■ REQUIREMENT ■
Once you find the line containing "O 3.606 5.315 11.012" in the data below, copy it and each following line exactly, up to and including the line containing "O 3.122 9.32 5.074", and nothing else.
Top of AVAILABLE DATA
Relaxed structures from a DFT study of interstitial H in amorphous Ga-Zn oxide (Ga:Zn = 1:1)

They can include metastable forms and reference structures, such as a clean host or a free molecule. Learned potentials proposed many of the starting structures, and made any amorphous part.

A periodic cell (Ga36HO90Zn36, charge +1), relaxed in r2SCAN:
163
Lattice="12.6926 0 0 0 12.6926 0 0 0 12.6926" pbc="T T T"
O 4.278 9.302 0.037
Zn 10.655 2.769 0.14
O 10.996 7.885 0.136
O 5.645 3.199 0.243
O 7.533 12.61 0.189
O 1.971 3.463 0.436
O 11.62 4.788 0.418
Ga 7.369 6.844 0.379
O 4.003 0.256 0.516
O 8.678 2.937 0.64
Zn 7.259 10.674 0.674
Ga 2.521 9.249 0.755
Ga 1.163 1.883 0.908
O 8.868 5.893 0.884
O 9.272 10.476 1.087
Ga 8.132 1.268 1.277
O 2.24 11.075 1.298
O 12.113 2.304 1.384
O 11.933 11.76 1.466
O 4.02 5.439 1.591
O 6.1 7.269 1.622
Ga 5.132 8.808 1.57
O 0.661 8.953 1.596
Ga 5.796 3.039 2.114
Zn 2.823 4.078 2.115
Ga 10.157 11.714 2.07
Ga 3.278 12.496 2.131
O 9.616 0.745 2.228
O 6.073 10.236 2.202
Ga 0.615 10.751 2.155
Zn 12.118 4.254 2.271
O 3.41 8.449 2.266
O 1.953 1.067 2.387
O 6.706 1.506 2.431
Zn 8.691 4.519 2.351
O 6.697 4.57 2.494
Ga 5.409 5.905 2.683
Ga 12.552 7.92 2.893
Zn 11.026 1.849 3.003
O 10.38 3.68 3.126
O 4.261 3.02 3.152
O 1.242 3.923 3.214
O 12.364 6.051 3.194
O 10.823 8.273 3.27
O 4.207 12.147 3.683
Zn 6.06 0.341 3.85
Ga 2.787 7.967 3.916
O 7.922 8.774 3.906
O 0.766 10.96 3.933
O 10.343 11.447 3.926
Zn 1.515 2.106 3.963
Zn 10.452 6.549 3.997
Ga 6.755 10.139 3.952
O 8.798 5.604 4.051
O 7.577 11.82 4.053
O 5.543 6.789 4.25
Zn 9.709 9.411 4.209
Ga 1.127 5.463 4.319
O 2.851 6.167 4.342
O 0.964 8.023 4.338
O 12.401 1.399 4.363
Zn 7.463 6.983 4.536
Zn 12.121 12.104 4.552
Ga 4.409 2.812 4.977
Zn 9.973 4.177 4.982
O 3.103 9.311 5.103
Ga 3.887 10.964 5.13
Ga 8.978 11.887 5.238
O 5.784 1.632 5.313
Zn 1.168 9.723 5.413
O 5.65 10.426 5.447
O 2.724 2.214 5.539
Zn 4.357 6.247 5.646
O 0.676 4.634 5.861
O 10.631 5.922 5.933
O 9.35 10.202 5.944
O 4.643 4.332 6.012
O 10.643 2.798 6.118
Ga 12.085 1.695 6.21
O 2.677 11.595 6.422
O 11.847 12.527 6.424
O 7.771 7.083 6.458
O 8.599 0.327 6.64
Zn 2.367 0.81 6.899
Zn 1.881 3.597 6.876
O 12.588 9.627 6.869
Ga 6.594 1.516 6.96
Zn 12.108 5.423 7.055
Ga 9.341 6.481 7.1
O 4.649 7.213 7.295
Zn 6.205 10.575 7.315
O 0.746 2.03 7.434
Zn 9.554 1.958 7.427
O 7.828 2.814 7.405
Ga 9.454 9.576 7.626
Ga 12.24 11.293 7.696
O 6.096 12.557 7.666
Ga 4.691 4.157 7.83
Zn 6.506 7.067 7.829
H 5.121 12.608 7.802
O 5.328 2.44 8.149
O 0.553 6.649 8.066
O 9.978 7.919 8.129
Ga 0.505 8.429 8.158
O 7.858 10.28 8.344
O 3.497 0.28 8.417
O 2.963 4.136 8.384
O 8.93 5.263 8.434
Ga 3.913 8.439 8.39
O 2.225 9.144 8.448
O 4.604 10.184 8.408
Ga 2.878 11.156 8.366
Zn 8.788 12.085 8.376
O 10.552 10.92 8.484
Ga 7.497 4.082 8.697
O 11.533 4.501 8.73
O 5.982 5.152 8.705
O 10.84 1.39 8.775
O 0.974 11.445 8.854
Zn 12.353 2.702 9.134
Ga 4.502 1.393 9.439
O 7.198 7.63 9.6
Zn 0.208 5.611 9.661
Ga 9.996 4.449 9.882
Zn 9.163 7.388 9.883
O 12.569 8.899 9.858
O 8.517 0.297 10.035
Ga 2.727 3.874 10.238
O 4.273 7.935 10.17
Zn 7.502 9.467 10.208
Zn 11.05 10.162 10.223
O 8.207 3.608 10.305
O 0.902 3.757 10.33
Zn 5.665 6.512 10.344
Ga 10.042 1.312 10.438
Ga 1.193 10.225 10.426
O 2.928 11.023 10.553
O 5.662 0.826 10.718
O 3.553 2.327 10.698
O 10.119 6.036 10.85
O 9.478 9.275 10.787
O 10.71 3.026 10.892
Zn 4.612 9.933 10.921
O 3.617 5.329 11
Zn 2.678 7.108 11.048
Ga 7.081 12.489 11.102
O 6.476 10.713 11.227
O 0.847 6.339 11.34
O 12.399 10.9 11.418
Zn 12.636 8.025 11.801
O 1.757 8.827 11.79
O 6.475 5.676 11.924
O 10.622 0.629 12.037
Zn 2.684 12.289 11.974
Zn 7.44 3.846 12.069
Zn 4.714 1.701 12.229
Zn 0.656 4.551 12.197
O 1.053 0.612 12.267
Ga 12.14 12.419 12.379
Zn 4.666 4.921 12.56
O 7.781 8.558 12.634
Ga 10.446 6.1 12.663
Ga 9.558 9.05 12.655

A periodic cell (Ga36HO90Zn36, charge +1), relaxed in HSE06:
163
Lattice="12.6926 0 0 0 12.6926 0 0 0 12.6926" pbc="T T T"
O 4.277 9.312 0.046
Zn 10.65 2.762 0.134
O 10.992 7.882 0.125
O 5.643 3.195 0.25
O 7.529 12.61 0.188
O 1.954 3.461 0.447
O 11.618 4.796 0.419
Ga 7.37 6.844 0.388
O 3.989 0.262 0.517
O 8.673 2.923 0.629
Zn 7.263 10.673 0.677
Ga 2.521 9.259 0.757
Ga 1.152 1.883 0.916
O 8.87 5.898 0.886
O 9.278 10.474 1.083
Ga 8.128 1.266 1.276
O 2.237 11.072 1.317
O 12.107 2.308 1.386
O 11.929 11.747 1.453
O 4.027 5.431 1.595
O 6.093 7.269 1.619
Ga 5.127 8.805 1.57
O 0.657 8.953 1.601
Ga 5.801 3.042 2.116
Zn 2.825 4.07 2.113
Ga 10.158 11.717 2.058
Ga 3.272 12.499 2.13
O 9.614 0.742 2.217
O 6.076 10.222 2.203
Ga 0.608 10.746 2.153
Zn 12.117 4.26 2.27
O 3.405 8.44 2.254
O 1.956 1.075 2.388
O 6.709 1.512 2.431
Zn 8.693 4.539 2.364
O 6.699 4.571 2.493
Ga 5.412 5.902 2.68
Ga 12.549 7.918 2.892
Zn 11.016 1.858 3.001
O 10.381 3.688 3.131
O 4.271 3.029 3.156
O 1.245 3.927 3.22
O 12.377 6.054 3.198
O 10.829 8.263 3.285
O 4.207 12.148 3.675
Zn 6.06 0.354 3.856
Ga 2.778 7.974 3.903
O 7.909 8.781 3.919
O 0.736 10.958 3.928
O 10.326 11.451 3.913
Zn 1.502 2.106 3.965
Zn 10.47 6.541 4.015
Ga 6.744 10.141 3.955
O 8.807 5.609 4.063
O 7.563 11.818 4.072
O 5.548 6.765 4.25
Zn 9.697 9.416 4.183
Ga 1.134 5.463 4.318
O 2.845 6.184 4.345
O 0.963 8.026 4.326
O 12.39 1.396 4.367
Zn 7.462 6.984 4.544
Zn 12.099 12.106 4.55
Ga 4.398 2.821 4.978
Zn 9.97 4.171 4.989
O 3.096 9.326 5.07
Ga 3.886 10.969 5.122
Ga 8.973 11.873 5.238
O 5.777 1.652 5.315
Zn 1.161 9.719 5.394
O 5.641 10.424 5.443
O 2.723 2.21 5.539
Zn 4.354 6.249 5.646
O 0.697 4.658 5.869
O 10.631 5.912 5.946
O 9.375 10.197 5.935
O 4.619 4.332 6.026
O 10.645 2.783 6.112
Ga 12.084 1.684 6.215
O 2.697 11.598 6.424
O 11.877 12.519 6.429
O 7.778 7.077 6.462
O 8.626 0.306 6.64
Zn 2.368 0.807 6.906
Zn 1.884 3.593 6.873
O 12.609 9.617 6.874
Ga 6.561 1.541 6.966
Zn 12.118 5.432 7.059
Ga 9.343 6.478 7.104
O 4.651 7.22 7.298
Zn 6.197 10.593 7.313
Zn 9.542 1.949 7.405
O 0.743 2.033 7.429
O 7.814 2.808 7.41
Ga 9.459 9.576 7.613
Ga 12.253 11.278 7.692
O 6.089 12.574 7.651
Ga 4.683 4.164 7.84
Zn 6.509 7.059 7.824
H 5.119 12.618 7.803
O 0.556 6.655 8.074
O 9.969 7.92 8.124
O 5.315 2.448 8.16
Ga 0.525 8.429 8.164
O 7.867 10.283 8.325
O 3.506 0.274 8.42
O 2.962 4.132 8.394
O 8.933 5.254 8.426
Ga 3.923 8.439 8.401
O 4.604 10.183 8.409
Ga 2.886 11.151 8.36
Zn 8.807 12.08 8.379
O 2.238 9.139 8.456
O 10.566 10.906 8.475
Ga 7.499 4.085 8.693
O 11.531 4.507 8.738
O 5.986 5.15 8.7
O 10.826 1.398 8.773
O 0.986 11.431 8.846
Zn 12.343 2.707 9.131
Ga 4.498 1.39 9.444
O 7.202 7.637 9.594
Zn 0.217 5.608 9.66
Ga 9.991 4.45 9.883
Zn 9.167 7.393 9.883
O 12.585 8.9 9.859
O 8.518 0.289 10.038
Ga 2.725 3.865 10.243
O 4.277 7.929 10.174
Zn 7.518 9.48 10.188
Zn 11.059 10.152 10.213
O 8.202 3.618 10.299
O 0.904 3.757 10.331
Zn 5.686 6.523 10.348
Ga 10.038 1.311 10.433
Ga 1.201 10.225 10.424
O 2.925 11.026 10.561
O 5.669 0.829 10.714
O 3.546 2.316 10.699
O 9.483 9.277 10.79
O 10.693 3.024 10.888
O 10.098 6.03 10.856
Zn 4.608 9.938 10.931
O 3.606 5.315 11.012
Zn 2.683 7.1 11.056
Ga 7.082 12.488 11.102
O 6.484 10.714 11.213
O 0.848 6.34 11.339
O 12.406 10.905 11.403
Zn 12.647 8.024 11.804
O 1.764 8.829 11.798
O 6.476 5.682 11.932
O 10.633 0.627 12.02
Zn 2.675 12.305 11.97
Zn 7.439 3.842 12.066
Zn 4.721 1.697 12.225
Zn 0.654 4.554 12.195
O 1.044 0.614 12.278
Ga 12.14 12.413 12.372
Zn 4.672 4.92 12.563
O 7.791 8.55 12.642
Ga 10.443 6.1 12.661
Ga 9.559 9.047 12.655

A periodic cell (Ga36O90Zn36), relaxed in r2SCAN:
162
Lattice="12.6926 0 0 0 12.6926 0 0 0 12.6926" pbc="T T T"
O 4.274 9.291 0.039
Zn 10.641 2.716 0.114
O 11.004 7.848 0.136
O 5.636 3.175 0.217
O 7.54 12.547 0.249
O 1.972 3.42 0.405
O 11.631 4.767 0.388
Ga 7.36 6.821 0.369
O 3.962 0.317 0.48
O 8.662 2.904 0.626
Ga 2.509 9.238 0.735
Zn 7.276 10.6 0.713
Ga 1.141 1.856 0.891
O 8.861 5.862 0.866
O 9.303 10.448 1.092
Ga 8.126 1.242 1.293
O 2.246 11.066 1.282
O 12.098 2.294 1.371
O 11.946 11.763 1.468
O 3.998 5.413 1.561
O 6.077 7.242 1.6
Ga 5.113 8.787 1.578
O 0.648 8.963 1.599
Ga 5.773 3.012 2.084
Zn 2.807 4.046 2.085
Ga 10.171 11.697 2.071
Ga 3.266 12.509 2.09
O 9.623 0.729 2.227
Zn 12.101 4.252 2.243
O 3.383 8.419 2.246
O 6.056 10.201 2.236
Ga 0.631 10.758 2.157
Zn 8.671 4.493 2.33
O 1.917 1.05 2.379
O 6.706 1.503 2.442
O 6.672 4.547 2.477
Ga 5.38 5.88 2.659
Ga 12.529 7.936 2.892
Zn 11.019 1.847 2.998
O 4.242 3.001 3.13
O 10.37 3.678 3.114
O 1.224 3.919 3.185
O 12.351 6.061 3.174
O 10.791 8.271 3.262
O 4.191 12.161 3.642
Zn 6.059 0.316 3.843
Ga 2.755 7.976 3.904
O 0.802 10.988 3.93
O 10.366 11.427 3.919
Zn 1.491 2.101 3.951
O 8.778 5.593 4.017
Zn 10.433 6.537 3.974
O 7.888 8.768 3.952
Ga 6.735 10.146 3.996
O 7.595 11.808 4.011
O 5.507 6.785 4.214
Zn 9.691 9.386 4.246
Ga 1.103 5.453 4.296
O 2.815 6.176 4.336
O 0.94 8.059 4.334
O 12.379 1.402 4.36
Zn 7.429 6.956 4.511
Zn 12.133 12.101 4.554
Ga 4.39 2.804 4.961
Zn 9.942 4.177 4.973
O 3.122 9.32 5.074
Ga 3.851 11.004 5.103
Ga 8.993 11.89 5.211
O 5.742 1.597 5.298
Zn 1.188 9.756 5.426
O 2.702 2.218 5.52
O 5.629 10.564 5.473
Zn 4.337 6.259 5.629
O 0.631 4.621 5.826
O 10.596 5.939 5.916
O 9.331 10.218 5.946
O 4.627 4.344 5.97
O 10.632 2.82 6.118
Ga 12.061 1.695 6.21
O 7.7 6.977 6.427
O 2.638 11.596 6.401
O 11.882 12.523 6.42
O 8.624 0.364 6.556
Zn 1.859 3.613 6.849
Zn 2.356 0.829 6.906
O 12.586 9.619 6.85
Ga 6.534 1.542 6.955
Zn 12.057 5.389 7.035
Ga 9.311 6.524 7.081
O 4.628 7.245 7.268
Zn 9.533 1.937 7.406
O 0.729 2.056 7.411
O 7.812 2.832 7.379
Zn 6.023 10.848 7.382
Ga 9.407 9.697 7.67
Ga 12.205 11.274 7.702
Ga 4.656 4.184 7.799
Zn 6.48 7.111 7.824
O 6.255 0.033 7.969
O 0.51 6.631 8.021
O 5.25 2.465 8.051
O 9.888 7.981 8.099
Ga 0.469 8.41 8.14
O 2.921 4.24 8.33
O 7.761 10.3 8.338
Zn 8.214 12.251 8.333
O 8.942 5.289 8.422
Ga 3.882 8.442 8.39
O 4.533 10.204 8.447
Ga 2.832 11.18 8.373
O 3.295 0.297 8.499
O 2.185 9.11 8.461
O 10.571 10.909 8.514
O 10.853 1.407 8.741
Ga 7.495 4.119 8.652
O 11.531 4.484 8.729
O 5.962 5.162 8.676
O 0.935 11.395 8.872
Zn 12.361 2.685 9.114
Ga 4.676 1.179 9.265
Bottom of AVAILABLE DATA
■ PROBLEM SOLUTION ■
O 3.606 5.315 11.012
Zn 2.683 7.1 11.056
Ga 7.082 12.488 11.102
O 6.484 10.714 11.213
O 0.848 6.34 11.339
O 12.406 10.905 11.403
Zn 12.647 8.024 11.804
O 1.764 8.829 11.798
O 6.476 5.682 11.932
O 10.633 0.627 12.02
Zn 2.675 12.305 11.97
Zn 7.439 3.842 12.066
Zn 4.721 1.697 12.225
Zn 0.654 4.554 12.195
O 1.044 0.614 12.278
Ga 12.14 12.413 12.372
Zn 4.672 4.92 12.563
O 7.791 8.55 12.642
Ga 10.443 6.1 12.661
Ga 9.559 9.047 12.655

A periodic cell (Ga36O90Zn36), relaxed in r2SCAN:
162
Lattice="12.6926 0 0 0 12.6926 0 0 0 12.6926" pbc="T T T"
O 4.274 9.291 0.039
Zn 10.641 2.716 0.114
O 11.004 7.848 0.136
O 5.636 3.175 0.217
O 7.54 12.547 0.249
O 1.972 3.42 0.405
O 11.631 4.767 0.388
Ga 7.36 6.821 0.369
O 3.962 0.317 0.48
O 8.662 2.904 0.626
Ga 2.509 9.238 0.735
Zn 7.276 10.6 0.713
Ga 1.141 1.856 0.891
O 8.861 5.862 0.866
O 9.303 10.448 1.092
Ga 8.126 1.242 1.293
O 2.246 11.066 1.282
O 12.098 2.294 1.371
O 11.946 11.763 1.468
O 3.998 5.413 1.561
O 6.077 7.242 1.6
Ga 5.113 8.787 1.578
O 0.648 8.963 1.599
Ga 5.773 3.012 2.084
Zn 2.807 4.046 2.085
Ga 10.171 11.697 2.071
Ga 3.266 12.509 2.09
O 9.623 0.729 2.227
Zn 12.101 4.252 2.243
O 3.383 8.419 2.246
O 6.056 10.201 2.236
Ga 0.631 10.758 2.157
Zn 8.671 4.493 2.33
O 1.917 1.05 2.379
O 6.706 1.503 2.442
O 6.672 4.547 2.477
Ga 5.38 5.88 2.659
Ga 12.529 7.936 2.892
Zn 11.019 1.847 2.998
O 4.242 3.001 3.13
O 10.37 3.678 3.114
O 1.224 3.919 3.185
O 12.351 6.061 3.174
O 10.791 8.271 3.262
O 4.191 12.161 3.642
Zn 6.059 0.316 3.843
Ga 2.755 7.976 3.904
O 0.802 10.988 3.93
O 10.366 11.427 3.919
Zn 1.491 2.101 3.951
O 8.778 5.593 4.017
Zn 10.433 6.537 3.974
O 7.888 8.768 3.952
Ga 6.735 10.146 3.996
O 7.595 11.808 4.011
O 5.507 6.785 4.214
Zn 9.691 9.386 4.246
Ga 1.103 5.453 4.296
O 2.815 6.176 4.336
O 0.94 8.059 4.334
O 12.379 1.402 4.36
Zn 7.429 6.956 4.511
Zn 12.133 12.101 4.554
Ga 4.39 2.804 4.961
Zn 9.942 4.177 4.973
O 3.122 9.32 5.074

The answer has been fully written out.